WORK INSTRUCTIONS: Count the lines in the records below that contain the word "cubic", and give that figure alone.

Stored data entries:
= = = = = = =

Calculated properties

orthorhombic cesium lead bromide (010) on cubic gallium arsenide (110) by r2SCAN+rVV10 with HSE06 band edges → valence band offset ΔEv (positive if lower in the substrate) -0.749 eV, conduction band offset ΔEc (positive if lower in the substrate) -0.388 eV
trigonal praseodymium oxysulfide (0001) on cubic indium phosphide (111)B by r2SCAN+rVV10 with HSE06 band edges (remark: 4f levels left out) → valence band offset ΔEv (positive if lower in the substrate) -0.635 eV, conduction band offset ΔEc (positive if lower in the substrate) 1.86 eV
cubic cesium fluoride (110) on orthorhombic potassium cuprate(III) (110), fit 3 by r2SCAN+rVV10 with HSE06 band edges → valence band offset ΔEv (positive if lower in the substrate) -1.79 eV, conduction band offset ΔEc (positive if lower in the substrate) 2.61 eV
t-ZrO2(101) on cubic boron phosphide (111)B, fit 2 by r2SCAN+rVV10 with HSE06 band edges → valence band offset ΔEv (positive if lower in the substrate) -3.62 eV, conduction band offset ΔEc (positive if lower in the substrate) 0.125 eV
tetragonal HgCdTe2(001) [zincblende (100)] on tetragonal Ba2ZnN2(101), fit 2 by r2SCAN+rVV10 with HSE06 band edges → valence band offset ΔEv (positive if lower in the substrate) 0.250 eV, conduction band offset ΔEc (positive if lower in the substrate) -0.501 eV
cubic gallium arsenide (110) on hexagonal Al5C3N(0001) by r2SCAN+rVV10 with HSE06 band edges → valence band offset ΔEv (positive if lower in the substrate) 0.192 eV, conduction band offset ΔEc (positive if lower in the substrate) -0.803 eV
orthorhombic antimony selenide (101) on cubic gallium phosphide (110), fit 2 by r2SCAN+rVV10 with HSE06 band edges → valence band offset ΔEv (positive if lower in the substrate) -0.469 eV, conduction band offset ΔEc (positive if lower in the substrate) -1.34 eV
tetragonal barium orthostannate (001) on hexagonal cadmium sulfide (10-10) by r2SCAN+rVV10 with HSE06 band edges → valence band offset ΔEv (positive if lower in the substrate) -0.771 eV, conduction band offset ΔEc (positive if lower in the substrate) 1.46 eV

Computed values

| crystal | space group | case | experiment | theory | remark | result |
|---|---|---|---|---|---|---|
| RbCl3 | R-3m | - | - | TASK | doubtful | harmonic mean of the directional hole effective masses 2.456 mₑ |
| CsNpAgS3 | Cmcm | +3.6% biaxial strain in the (001) plane, other dimensions held | - | r²SCAN | - | largest on-site spin moment 3.188 μ_B |
| CuMnO2 | P-1 | +1% biaxial strain in the (001) plane | - | SCAN | - | calculated bandgap energy 1.04 eV |
| niobium(IV) oxide (NbO2) | Fmm2 | - | NbO2 (I41/a): band gap 0.88 eV | HSE06+D3(BJ) | - | calculated bandgap energy 0.00 eV |
| Be2HgZn2Se5 | R3m | - | - | PET-OMat-S (machine-learned potential) | - | volume 22.3 Å3/atom |
| Sn7Se5Te2 | R-3m | shear strain of +3.38% between the [0001] and [1-100] directions | - | MS-PBEl | - | calculated bandgap energy 0.00 eV |
| Sr2Ag2MnO2Se2 | I4/mmm | - | - | HSE | - | magnetization M 0.55 μB/atom |
| Pb5CdSe3Te3 | P3m1 | - | - | GGA-PBEsol | - | harmonic mean of the directional hole effective masses 0.168 mₑ |
| Cd2GeSe4 | Aem2 | - | - | MACE-MPA-0 (machine-learned potential) | - | formation energy -0.41 eV per atom |
| Ta2WS2Se4 | P3m1 | - | - | PET-OMat-S (machine-learned potential) | doubtful: it includes the strain energy of another functional's geometry | formation energy -0.76 eV per atom |
| TiMnCo4Sn2 | P4/nmm | - | - | AM05 | doubtful: it includes the strain energy of another functional's geometry | formation energy -0.27 eV per atom |
| dichromium boride (Cr2B) | I4/mcm | biaxial ε∥ = -2%, (001) plane | - | HSE | - | near-Fermi-level density of states (DOS, window half-width ≈ 0.2 eV) 0.398 states/eV per atom; strain-induced change in total energy 14.43 meV atom⁻¹; half-trace of the in-plane stress tensor (compression negative) -12.71 GPa |
| Co3RuAg6Cu6 | Pm | +0.5% uniaxial strain along [100] | - | PET-OMat-S (machine-learned potential) | - | strain-induced change in total energy 0.125 meV atom⁻¹; uniaxial tensile stress (negative in compression) 0.579 GPa |
| Sn2Zn2SeTe3 | Cmmm | - | - | PET-OMAD-S (machine-learned potential) | - | lowest zone-centre optic mode frequency (negative when imaginary) -69.12 cm⁻¹ |
| Pb2Cd2BeSe5 | Cm | - | - | MACE-MPA-0 (machine-learned potential) | without LO-TO splitting | maximum zone-center phonon frequency (no LO-TO splitting) 453 cm⁻¹ |
| MgTaOs2 | P4/mmm | - | - | WC | - | near-Fermi-level density of states (DOS, window half-width ≈ 0.2 eV) 0.646 states/eV per atom; Fermi-surface average of vF 4.462 10⁵ m/s |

At the r²SCAN shifted to the HSE06 gap level, CaSb3F15 (P212121, No. 19) shows a refractive index for 589 nm light polarised parallel to the a-axis of 1.47, a real part of the refractive index for E ∥ b at 589 nm of 1.47 and an index of refraction for c-polarized light (589 nm) of 1.46. At the r²SCAN level, Li3Cu2W4O16 (P1, No. 1) shows an avg. Bader charge (Li) of 0.91 e, an avg. Bader charge (Cu) of 1.38 e, an avg. Bader charge (W) of 3.09 e and an avg. Bader charge (O) of -1.12 e.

= = = = = = =

PROBLEM SOLUTION: 6